Down to the last character, repeat the entries beneath this task.
═════ Provided records ═════
Fe4Ni15W8 intermetallic in Immm; ML-r²SCAN; electron-phonon resistivity at 300 K: 47 μΩ cm
ilmenite-structured MgTiO3(10−14) with an AgMg(110) overlayer; ML-r2SCAN+rVV10 with HSE06 band edges; n-SBH: 0.8 eV
WNiIr2 intermetallic in I4/mmm; ML-HSE; estimated energy band gap: 0.0 eV
sodium indium telluride (Na4In2Te3) in R-3m, (01-12) surface plane, from the bulk band edges; ML-HSE; ionisation energy: 3.7 eV
non-crystalline Ge44Te23Se18S15; ML-r²SCAN (remark: a learned potential made the glass); zero-frequency dielectric constant: 20
HfSe2I2 in C2/m, (20-1) surface plane; ML-r2SCAN+rVV10; ionisation energy: 5.7 eV
crystalline LaTiN2 on amorphous ZrO2 with 2 O/nm² between them; ML-r²SCAN (remark: a learned potential made the glass); unrelaxed interfacial separation energy per unit area: 3.9 J/m²
Zr2Nb3C4O in R-3m; ML-r²SCAN; bare plasma frequency ω_pl: 4.5 eV
barium calcium manganese selenide (BaCa2MnSe4) in Cmcm; ML-r2SCAN+rVV10; formation enthalpy: -2.0 eV/atom
Ca2GdTh2HCl14 in P-1; ML-r2SCAN+rVV10; m_h: 8 m_e
ordered In0.5Ga0.5As in P-4m2, C_As center; ML-HSE (remark: further charges may be stable); (0/−1) charge transition level above the VBM: 0.0 eV
CdZnSi2As4 in I-4; ML-HSEsol; static ε_r: 12
LaCuSiN in Cmmm; ML-r²SCAN; formation enthalpy: -1.0 eV/atom
C7H10N6O8 in C2/c; ML-r2SCAN+rVV10; m_h: 8 m_e
amorphous La55Al23Sc22 oxide; ML-r²SCAN (remark: a learned potential made the glass); zero-frequency dielectric constant: 21
B-terminated aluminium diboride-structured MgB2(10−14) with a La(001) overlayer; ML-r2SCAN+rVV10 (remark: this method failed a lab check); interfacial cleavage energy: 2.5 J/m²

# A fitted model's guesses for known or invented materials

Task: estimate the ML-HSE06 hybrid DFT result for Sb(NO3)3 [P21/c].
Answer: estimated energy band gap 4.54 eV

Q: What does ML-HSE06 hybrid DFT give for TlFeTiO₅ [P-1, triclinic]?
A: The estimated energy band gap is 2.92 eV.

Task: estimate the ML-HSE06 hybrid DFT result for La₂RuSi [Amm2, orthorhombic].
Answer: estimated energy band gap 0.00 eV

Task: estimate the ML-DD-r2SCANH with spin-orbit coupling result for In₂Ga₄O₉ [P6₃/mcm, hexagonal].
Answer: estimated energy band gap 4.63 eV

Estimates, from a fitted model

# ML-estimated lowest direct gap [eV]; ML-estimated thermal conductivity [W/(m K)]; ML-estimated band gap energy [eV]; ML-estimated highest optical phonon frequency [cm⁻¹]
AgBi0.8In1.2I7 2.0, 0.29, 1.88, 177
Ge0.12Sn0.88S 1.3, 0.8, 1.23, 310
BiAgCl4 3.6, 0.33, 2.96, 262
ZnSiSb2 1.4, 13, 1.18, 354
OsGe4P4 1.6, 6.7, 1.40, 412
BiPSe 0.8, 1.3, 0.59, 336
DySiTe3 1.4, 1.1, 1.08, 465
Cr0.01Ni0.99WO4 2.9, 4.5, 2.88, 896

{"compound": "AlIr2S4", "space_group": "C2/m", "system": "(100) facet", "method": "ML-RPBE", "ΔE_N (RPBE) [eV]": 0.77}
═════
**Reply**
Fe4Ni15W8 intermetallic in Immm; ML-r²SCAN; electron-phonon resistivity at 300 K: 47 μΩ cm
ilmenite-structured MgTiO3(10−14) with an AgMg(110) overlayer; ML-r2SCAN+rVV10 with HSE06 band edges; n-SBH: 0.8 eV
WNiIr2 intermetallic in I4/mmm; ML-HSE; estimated energy band gap: 0.0 eV
sodium indium telluride (Na4In2Te3) in R-3m, (01-12) surface plane, from the bulk band edges; ML-HSE; ionisation energy: 3.7 eV
non-crystalline Ge44Te23Se18S15; ML-r²SCAN (remark: a learned potential made the glass); zero-frequency dielectric constant: 20
HfSe2I2 in C2/m, (20-1) surface plane; ML-r2SCAN+rVV10; ionisation energy: 5.7 eV
crystalline LaTiN2 on amorphous ZrO2 with 2 O/nm² between them; ML-r²SCAN (remark: a learned potential made the glass); unrelaxed interfacial separation energy per unit area: 3.9 J/m²
Zr2Nb3C4O in R-3m; ML-r²SCAN; bare plasma frequency ω_pl: 4.5 eV
barium calcium manganese selenide (BaCa2MnSe4) in Cmcm; ML-r2SCAN+rVV10; formation enthalpy: -2.0 eV/atom
Ca2GdTh2HCl14 in P-1; ML-r2SCAN+rVV10; m_h: 8 m_e
ordered In0.5Ga0.5As in P-4m2, C_As center; ML-HSE (remark: further charges may be stable); (0/−1) charge transition level above the VBM: 0.0 eV
CdZnSi2As4 in I-4; ML-HSEsol; static ε_r: 12
LaCuSiN in Cmmm; ML-r²SCAN; formation enthalpy: -1.0 eV/atom
C7H10N6O8 in C2/c; ML-r2SCAN+rVV10; m_h: 8 m_e
amorphous La55Al23Sc22 oxide; ML-r²SCAN (remark: a learned potential made the glass); zero-frequency dielectric constant: 21
B-terminated aluminium diboride-structured MgB2(10−14) with a La(001) overlayer; ML-r2SCAN+rVV10 (remark: this method failed a lab check); interfacial cleavage energy: 2.5 J/m²

# A fitted model's guesses for known or invented materials

Task: estimate the ML-HSE06 hybrid DFT result for Sb(NO3)3 [P21/c].
Answer: estimated energy band gap 4.54 eV

Q: What does ML-HSE06 hybrid DFT give for TlFeTiO₅ [P-1, triclinic]?
A: The estimated energy band gap is 2.92 eV.

Task: estimate the ML-HSE06 hybrid DFT result for La₂RuSi [Amm2, orthorhombic].
Answer: estimated energy band gap 0.00 eV

Task: estimate the ML-DD-r2SCANH with spin-orbit coupling result for In₂Ga₄O₉ [P6₃/mcm, hexagonal].
Answer: estimated energy band gap 4.63 eV

Estimates, from a fitted model

# ML-estimated lowest direct gap [eV]; ML-estimated thermal conductivity [W/(m K)]; ML-estimated band gap energy [eV]; ML-estimated highest optical phonon frequency [cm⁻¹]
AgBi0.8In1.2I7 2.0, 0.29, 1.88, 177
Ge0.12Sn0.88S 1.3, 0.8, 1.23, 310
BiAgCl4 3.6, 0.33, 2.96, 262
ZnSiSb2 1.4, 13, 1.18, 354
OsGe4P4 1.6, 6.7, 1.40, 412
BiPSe 0.8, 1.3, 0.59, 336
DySiTe3 1.4, 1.1, 1.08, 465
Cr0.01Ni0.99WO4 2.9, 4.5, 2.88, 896

{"compound": "AlIr2S4", "space_group": "C2/m", "system": "(100) facet", "method": "ML-RPBE", "ΔE_N (RPBE) [eV]": 0.77}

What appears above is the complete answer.